▶ [What you will do] Each line containing the string "constant" should be copied out of the entries.

──────── Given records

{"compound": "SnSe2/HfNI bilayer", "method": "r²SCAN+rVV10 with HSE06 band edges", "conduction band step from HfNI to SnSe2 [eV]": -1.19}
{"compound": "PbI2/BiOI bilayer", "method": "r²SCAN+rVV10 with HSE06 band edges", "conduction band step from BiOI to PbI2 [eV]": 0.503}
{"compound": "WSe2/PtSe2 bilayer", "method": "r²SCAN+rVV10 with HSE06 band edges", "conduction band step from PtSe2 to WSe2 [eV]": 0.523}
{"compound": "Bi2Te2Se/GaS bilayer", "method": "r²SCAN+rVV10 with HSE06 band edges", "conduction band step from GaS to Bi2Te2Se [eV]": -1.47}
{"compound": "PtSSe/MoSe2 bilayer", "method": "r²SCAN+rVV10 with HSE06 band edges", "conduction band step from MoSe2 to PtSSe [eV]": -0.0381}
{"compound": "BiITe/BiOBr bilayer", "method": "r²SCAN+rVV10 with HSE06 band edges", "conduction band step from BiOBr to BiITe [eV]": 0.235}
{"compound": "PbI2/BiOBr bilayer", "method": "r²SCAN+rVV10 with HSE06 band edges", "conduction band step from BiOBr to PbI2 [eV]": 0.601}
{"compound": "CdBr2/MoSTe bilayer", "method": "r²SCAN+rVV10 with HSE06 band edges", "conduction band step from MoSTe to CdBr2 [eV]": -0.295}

────────────────
──────── Given records

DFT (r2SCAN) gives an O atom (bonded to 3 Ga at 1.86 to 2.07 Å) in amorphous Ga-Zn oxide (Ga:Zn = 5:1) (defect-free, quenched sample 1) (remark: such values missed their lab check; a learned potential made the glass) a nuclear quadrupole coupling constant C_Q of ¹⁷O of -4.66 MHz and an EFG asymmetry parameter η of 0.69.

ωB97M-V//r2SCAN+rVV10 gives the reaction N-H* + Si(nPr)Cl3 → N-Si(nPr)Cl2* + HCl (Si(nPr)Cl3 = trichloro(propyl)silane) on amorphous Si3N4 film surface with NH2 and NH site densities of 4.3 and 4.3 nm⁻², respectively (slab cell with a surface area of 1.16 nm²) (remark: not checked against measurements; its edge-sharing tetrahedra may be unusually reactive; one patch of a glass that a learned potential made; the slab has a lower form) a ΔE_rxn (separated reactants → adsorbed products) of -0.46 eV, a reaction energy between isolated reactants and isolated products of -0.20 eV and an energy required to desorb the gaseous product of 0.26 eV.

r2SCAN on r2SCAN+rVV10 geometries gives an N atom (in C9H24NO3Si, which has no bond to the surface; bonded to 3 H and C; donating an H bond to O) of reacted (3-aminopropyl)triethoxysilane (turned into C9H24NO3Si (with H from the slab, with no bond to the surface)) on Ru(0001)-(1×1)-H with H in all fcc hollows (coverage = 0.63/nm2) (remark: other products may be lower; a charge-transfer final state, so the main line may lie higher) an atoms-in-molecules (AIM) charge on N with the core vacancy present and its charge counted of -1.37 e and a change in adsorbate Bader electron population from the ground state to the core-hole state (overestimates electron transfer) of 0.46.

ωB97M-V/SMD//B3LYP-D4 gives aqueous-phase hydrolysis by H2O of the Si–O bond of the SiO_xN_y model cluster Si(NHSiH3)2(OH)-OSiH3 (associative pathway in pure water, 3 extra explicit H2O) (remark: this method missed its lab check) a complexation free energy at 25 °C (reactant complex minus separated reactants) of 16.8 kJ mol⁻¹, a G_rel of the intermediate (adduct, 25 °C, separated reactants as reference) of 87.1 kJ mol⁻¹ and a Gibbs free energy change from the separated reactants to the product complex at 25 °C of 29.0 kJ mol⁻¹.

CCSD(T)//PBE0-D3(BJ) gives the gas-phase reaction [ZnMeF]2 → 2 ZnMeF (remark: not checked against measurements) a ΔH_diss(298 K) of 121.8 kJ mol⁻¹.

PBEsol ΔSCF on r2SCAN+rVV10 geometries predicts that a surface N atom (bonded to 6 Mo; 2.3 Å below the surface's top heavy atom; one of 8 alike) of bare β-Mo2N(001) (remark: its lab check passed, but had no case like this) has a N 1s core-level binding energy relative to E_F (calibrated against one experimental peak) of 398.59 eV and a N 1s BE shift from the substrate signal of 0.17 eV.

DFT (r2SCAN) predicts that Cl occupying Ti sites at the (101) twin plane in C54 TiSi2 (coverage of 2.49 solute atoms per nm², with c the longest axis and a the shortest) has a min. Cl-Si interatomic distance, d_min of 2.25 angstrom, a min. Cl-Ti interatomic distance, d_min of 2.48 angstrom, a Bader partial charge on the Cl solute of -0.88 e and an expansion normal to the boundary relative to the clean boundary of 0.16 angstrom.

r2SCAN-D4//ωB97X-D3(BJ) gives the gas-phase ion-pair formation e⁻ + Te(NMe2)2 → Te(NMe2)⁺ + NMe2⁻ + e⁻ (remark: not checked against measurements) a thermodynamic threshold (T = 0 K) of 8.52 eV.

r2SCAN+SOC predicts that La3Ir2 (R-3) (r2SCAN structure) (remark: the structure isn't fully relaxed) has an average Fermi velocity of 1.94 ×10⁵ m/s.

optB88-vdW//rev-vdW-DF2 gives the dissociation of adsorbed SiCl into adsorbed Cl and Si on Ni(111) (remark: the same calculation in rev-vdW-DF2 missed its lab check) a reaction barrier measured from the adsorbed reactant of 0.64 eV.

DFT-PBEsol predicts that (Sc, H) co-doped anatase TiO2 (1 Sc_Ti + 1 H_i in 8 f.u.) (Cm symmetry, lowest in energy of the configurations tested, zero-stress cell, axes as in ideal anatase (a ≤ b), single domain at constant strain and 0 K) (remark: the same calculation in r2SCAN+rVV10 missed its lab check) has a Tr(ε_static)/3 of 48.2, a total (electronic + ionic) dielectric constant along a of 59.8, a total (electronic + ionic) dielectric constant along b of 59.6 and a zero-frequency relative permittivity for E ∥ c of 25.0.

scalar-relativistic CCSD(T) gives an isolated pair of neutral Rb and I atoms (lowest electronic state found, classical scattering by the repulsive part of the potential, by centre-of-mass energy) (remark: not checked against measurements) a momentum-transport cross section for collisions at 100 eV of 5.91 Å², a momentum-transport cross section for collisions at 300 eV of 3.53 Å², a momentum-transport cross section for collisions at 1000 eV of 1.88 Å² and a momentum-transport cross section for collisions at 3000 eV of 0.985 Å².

────────────────

▶ [Task response]
DFT (r2SCAN) gives an O atom (bonded to 3 Ga at 1.86 to 2.07 Å) in amorphous Ga-Zn oxide (Ga:Zn = 5:1) (defect-free, quenched sample 1) (remark: such values missed their lab check; a learned potential made the glass) a nuclear quadrupole coupling constant C_Q of ¹⁷O of -4.66 MHz and an EFG asymmetry parameter η of 0.69.
DFT-PBEsol predicts that (Sc, H) co-doped anatase TiO2 (1 Sc_Ti + 1 H_i in 8 f.u.) (Cm symmetry, lowest in energy of the configurations tested, zero-stress cell, axes as in ideal anatase (a ≤ b), single domain at constant strain and 0 K) (remark: the same calculation in r2SCAN+rVV10 missed its lab check) has a Tr(ε_static)/3 of 48.2, a total (electronic + ionic) dielectric constant along a of 59.8, a total (electronic + ionic) dielectric constant along b of 59.6 and a zero-frequency relative permittivity for E ∥ c of 25.0.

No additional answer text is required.